Write the data below out again, exactly as each line reads.
(Beginning of Collected data)
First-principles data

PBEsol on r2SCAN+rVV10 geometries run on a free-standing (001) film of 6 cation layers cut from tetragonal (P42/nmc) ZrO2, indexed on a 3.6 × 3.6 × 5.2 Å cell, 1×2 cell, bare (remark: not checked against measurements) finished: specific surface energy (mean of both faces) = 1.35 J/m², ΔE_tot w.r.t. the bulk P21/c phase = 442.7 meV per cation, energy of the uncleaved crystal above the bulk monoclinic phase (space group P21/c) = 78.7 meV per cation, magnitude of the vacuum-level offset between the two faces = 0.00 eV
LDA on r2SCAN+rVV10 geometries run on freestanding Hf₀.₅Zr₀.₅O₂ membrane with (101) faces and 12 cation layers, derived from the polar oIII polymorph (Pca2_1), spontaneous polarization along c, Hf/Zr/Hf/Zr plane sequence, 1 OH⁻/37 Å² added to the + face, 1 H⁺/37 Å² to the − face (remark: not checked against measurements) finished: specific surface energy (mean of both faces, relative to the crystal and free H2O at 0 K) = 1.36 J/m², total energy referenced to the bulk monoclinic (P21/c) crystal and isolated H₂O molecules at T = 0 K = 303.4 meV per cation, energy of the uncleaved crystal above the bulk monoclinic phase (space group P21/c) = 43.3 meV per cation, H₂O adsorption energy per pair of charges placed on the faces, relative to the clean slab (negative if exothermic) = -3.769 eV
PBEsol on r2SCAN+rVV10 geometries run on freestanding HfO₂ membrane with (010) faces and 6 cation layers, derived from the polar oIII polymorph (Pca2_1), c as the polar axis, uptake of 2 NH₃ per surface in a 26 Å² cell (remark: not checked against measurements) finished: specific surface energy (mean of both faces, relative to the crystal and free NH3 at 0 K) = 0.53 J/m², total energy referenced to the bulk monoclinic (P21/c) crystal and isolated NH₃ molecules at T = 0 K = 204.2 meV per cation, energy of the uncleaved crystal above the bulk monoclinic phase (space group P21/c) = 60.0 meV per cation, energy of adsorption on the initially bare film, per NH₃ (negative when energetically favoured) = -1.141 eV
(End of Collected data)
_Result of this exercise_
First-principles data

PBEsol on r2SCAN+rVV10 geometries run on a free-standing (001) film of 6 cation layers cut from tetragonal (P42/nmc) ZrO2, indexed on a 3.6 × 3.6 × 5.2 Å cell, 1×2 cell, bare (remark: not checked against measurements) finished: specific surface energy (mean of both faces) = 1.35 J/m², ΔE_tot w.r.t. the bulk P21/c phase = 442.7 meV per cation, energy of the uncleaved crystal above the bulk monoclinic phase (space group P21/c) = 78.7 meV per cation, magnitude of the vacuum-level offset between the two faces = 0.00 eV
LDA on r2SCAN+rVV10 geometries run on freestanding Hf₀.₅Zr₀.₅O₂ membrane with (101) faces and 12 cation layers, derived from the polar oIII polymorph (Pca2_1), spontaneous polarization along c, Hf/Zr/Hf/Zr plane sequence, 1 OH⁻/37 Å² added to the + face, 1 H⁺/37 Å² to the − face (remark: not checked against measurements) finished: specific surface energy (mean of both faces, relative to the crystal and free H2O at 0 K) = 1.36 J/m², total energy referenced to the bulk monoclinic (P21/c) crystal and isolated H₂O molecules at T = 0 K = 303.4 meV per cation, energy of the uncleaved crystal above the bulk monoclinic phase (space group P21/c) = 43.3 meV per cation, H₂O adsorption energy per pair of charges placed on the faces, relative to the clean slab (negative if exothermic) = -3.769 eV
PBEsol on r2SCAN+rVV10 geometries run on freestanding HfO₂ membrane with (010) faces and 6 cation layers, derived from the polar oIII polymorph (Pca2_1), c as the polar axis, uptake of 2 NH₃ per surface in a 26 Å² cell (remark: not checked against measurements) finished: specific surface energy (mean of both faces, relative to the crystal and free NH3 at 0 K) = 0.53 J/m², total energy referenced to the bulk monoclinic (P21/c) crystal and isolated NH₃ molecules at T = 0 K = 204.2 meV per cation, energy of the uncleaved crystal above the bulk monoclinic phase (space group P21/c) = 60.0 meV per cation, energy of adsorption on the initially bare film, per NH₃ (negative when energetically favoured) = -1.141 eV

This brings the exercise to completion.